## Exercise description
Every entry is to be set down a second time, precisely as written.

## Saved entries
====================

Simulation summary

With DFT (r2SCAN), we obtain for a freestanding 1.12-nm-thick (110)-oriented thin film of W [Im-3m] (5 monolayers, 300 K, transport along [1-1-1]) (remark: not checked against measurements) a ballistic conductance divided by width (Gb/W) of 16.4 G₀/nm, a conductance per unit cross-section in the ballistic limit of 1.13 ×10¹⁵ S/m², an area-normalized ballistic conductance relative to bulk of 1.36 and a (σ/τ)/(σ/τ)_bulk at equal constant τ of 1.04.
With PBEsol on rescaled r²SCAN geometries, we obtain for a free-standing [100] nanowire (d = 0.42 nm) of cobalt silicide CoSi₂ [Fm-3m] (6-atom Co₂Si₄ repeat unit, axial transport at 300 K) (remark: not checked against measurements) a ballistic conductance at E − EF = -0.2 eV of 2.06 G₀, a ballistic conductance at E − EF = -0.1 eV of 1.66 G₀, a ballistic conductance at E − EF = +0.1 eV of 2.32 G₀ and a ballistic conductance at E − EF = +0.2 eV of 2.86 G₀.
With DFT (r2SCAN), we obtain for In diffusion in the fcc Cu matrix, away from grain boundaries (remark: this method missed its lab check) a diffusion barrier of the In_CuV_Cu pair of 0.83 eV.
Calculations on the aqueous cleavage of the Si-C bond of SiF-CH2 at a corner of the cage Si4(CH2)6, whose other corners bear H (a cluster model of SiC) by HF2⁻ (3 further explicit waters, etchant at 1 mol/L, an alternative to the lowest path found, direct path with no adduct) with ωB97M-V/SMD//B3LYP-D4 (remark: this method missed its lab check) yield a largest free energy barrier at 25 °C measured from the reactants or any preceding minimum of 165.0 kJ mol⁻¹.
With r²SCAN+rVV10, we obtain for orthorhombic Pca2₁ ZrO₂ ((101) growth plane, +1% biaxial strain) (remark: not checked against measurements) a mean static relative permittivity at constant strain of 26.1, an out-of-plane static relative permittivity of the film, strain-clamped of 24.4, an average ion-clamped dielectric constant ε∞ of 5.06, a static relative permittivity εr along the long axis a at constant strain of 21.8, an εb at fixed strain (static) of 28.8 and an εcc(0) at fixed strain, c being the polar axis of 27.7.
With DFT (r2SCAN), we obtain for an In atom (bonded to 5 O at 2.07 to 2.23 Å) in amorphous phase of InGaZnO₄ (270 K/ps quench) (no defects, quench #4) (remark: such values missed their lab check, which had only other elements; a learned potential made the glass; the sign means little, as η is near 1) a ¹¹⁵In NMR quadrupolar coupling parameter C_Q of -116 MHz and an asymmetry parameter of the nuclear quadrupole interaction of 0.92.
Calculations on the reaction TiBr* → Ti* + Br* on Al-terminated Al3Ti(110) with harmonic transition-state theory on rev-vdW-DF2 (remark: this method missed its lab check on barriers; the saddle has no imaginary mode on a rigid slab; the program warned about an electronic state) yield a log10 of the backward rate constant in site⁻¹ s⁻¹ at 300 °C and unit coverages of 9.4.
With DFT (PBEsol), we obtain for the band of the symmetric Si-C stretch of CH3 bonded to Si (one mode per cell) at the reacting site after the step O-H* + SiMe3(NMe2) → O-SiMe3* + HNMe2 on hydroxyl-covered monoclinic HfO₂(001) with 7.6 bridged OH groups per nm² (in-plane cell area of 1.1 nm²) (remark: not checked against measurements; the product may have lower forms; rough, from few k-points) an IR intensity per cell summed over both in-plane directions of 1.0 km/mol.
Calculations on the gas-phase dissociation Zr(O)H⁻ → ZrO + H⁻ with ωB97M-V//ωB97X-D3(BJ) (remark: not checked against measurements; a ground state's spin is unsure; spin-contaminated) yield an E_diss at 0 K of 3.19 eV.
Calculations on magnesium incorporated at one Si lattice site 1.9 Å beneath the NbSi₂(10-12) surface (Si-terminated) with rev-vdW-DF2 yield a h_Mg above the clean-surface top atomic plane of -1.93 Å, a Mg off-centering distance of 0.05 Å, a r(Mg–nearest Si) of 2.62 Å, a r(Mg–nearest Nb) of 2.70 Å, a net charge on magnesium (Bader partitioning) of 1.44 e and a greatest distance moved by a host atom of 0.25 Å.
With r²SCAN-D4//PBE0-D3(BJ), we obtain for the gas-phase reaction Zr(nBu)(NMe2)3 → Zr(NMe2)3 + nBu (remark: not checked against measurements) a bond dissociation enthalpy (BDE) at 298 K of 264.1 kJ mol⁻¹.
With HSE06 + transition-state theory with a kT/h prefactor, we obtain for a regular Al-O bond near the interface of Al2O3 on Al0.25Ga0.75N(0001) (1.6 Å into the amorphous Al2O3 from interface 1, the Ga face, (0001), of Al0.25Ga0.75N against Al2O3, total charge 0, reaction: Al-O + H2 → Al-H + H-O) (remark: one path at one site in one model; not checked against measurements) a log10 of the forward rate constant (s⁻¹) from the ZPE-corrected barrier at 125 °C of 8.8 and a log10 of the forward rate constant (s⁻¹) from the ZPE-corrected barrier at 400 °C of 10.7.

====================

## Solution to this task
Simulation summary

With DFT (r2SCAN), we obtain for a freestanding 1.12-nm-thick (110)-oriented thin film of W [Im-3m] (5 monolayers, 300 K, transport along [1-1-1]) (remark: not checked against measurements) a ballistic conductance divided by width (Gb/W) of 16.4 G₀/nm, a conductance per unit cross-section in the ballistic limit of 1.13 ×10¹⁵ S/m², an area-normalized ballistic conductance relative to bulk of 1.36 and a (σ/τ)/(σ/τ)_bulk at equal constant τ of 1.04.
With PBEsol on rescaled r²SCAN geometries, we obtain for a free-standing [100] nanowire (d = 0.42 nm) of cobalt silicide CoSi₂ [Fm-3m] (6-atom Co₂Si₄ repeat unit, axial transport at 300 K) (remark: not checked against measurements) a ballistic conductance at E − EF = -0.2 eV of 2.06 G₀, a ballistic conductance at E − EF = -0.1 eV of 1.66 G₀, a ballistic conductance at E − EF = +0.1 eV of 2.32 G₀ and a ballistic conductance at E − EF = +0.2 eV of 2.86 G₀.
With DFT (r2SCAN), we obtain for In diffusion in the fcc Cu matrix, away from grain boundaries (remark: this method missed its lab check) a diffusion barrier of the In_CuV_Cu pair of 0.83 eV.
Calculations on the aqueous cleavage of the Si-C bond of SiF-CH2 at a corner of the cage Si4(CH2)6, whose other corners bear H (a cluster model of SiC) by HF2⁻ (3 further explicit waters, etchant at 1 mol/L, an alternative to the lowest path found, direct path with no adduct) with ωB97M-V/SMD//B3LYP-D4 (remark: this method missed its lab check) yield a largest free energy barrier at 25 °C measured from the reactants or any preceding minimum of 165.0 kJ mol⁻¹.
With r²SCAN+rVV10, we obtain for orthorhombic Pca2₁ ZrO₂ ((101) growth plane, +1% biaxial strain) (remark: not checked against measurements) a mean static relative permittivity at constant strain of 26.1, an out-of-plane static relative permittivity of the film, strain-clamped of 24.4, an average ion-clamped dielectric constant ε∞ of 5.06, a static relative permittivity εr along the long axis a at constant strain of 21.8, an εb at fixed strain (static) of 28.8 and an εcc(0) at fixed strain, c being the polar axis of 27.7.
With DFT (r2SCAN), we obtain for an In atom (bonded to 5 O at 2.07 to 2.23 Å) in amorphous phase of InGaZnO₄ (270 K/ps quench) (no defects, quench #4) (remark: such values missed their lab check, which had only other elements; a learned potential made the glass; the sign means little, as η is near 1) a ¹¹⁵In NMR quadrupolar coupling parameter C_Q of -116 MHz and an asymmetry parameter of the nuclear quadrupole interaction of 0.92.
Calculations on the reaction TiBr* → Ti* + Br* on Al-terminated Al3Ti(110) with harmonic transition-state theory on rev-vdW-DF2 (remark: this method missed its lab check on barriers; the saddle has no imaginary mode on a rigid slab; the program warned about an electronic state) yield a log10 of the backward rate constant in site⁻¹ s⁻¹ at 300 °C and unit coverages of 9.4.
With DFT (PBEsol), we obtain for the band of the symmetric Si-C stretch of CH3 bonded to Si (one mode per cell) at the reacting site after the step O-H* + SiMe3(NMe2) → O-SiMe3* + HNMe2 on hydroxyl-covered monoclinic HfO₂(001) with 7.6 bridged OH groups per nm² (in-plane cell area of 1.1 nm²) (remark: not checked against measurements; the product may have lower forms; rough, from few k-points) an IR intensity per cell summed over both in-plane directions of 1.0 km/mol.
Calculations on the gas-phase dissociation Zr(O)H⁻ → ZrO + H⁻ with ωB97M-V//ωB97X-D3(BJ) (remark: not checked against measurements; a ground state's spin is unsure; spin-contaminated) yield an E_diss at 0 K of 3.19 eV.
Calculations on magnesium incorporated at one Si lattice site 1.9 Å beneath the NbSi₂(10-12) surface (Si-terminated) with rev-vdW-DF2 yield a h_Mg above the clean-surface top atomic plane of -1.93 Å, a Mg off-centering distance of 0.05 Å, a r(Mg–nearest Si) of 2.62 Å, a r(Mg–nearest Nb) of 2.70 Å, a net charge on magnesium (Bader partitioning) of 1.44 e and a greatest distance moved by a host atom of 0.25 Å.
With r²SCAN-D4//PBE0-D3(BJ), we obtain for the gas-phase reaction Zr(nBu)(NMe2)3 → Zr(NMe2)3 + nBu (remark: not checked against measurements) a bond dissociation enthalpy (BDE) at 298 K of 264.1 kJ mol⁻¹.
With HSE06 + transition-state theory with a kT/h prefactor, we obtain for a regular Al-O bond near the interface of Al2O3 on Al0.25Ga0.75N(0001) (1.6 Å into the amorphous Al2O3 from interface 1, the Ga face, (0001), of Al0.25Ga0.75N against Al2O3, total charge 0, reaction: Al-O + H2 → Al-H + H-O) (remark: one path at one site in one model; not checked against measurements) a log10 of the forward rate constant (s⁻¹) from the ZPE-corrected barrier at 125 °C of 8.8 and a log10 of the forward rate constant (s⁻¹) from the ZPE-corrected barrier at 400 °C of 10.7.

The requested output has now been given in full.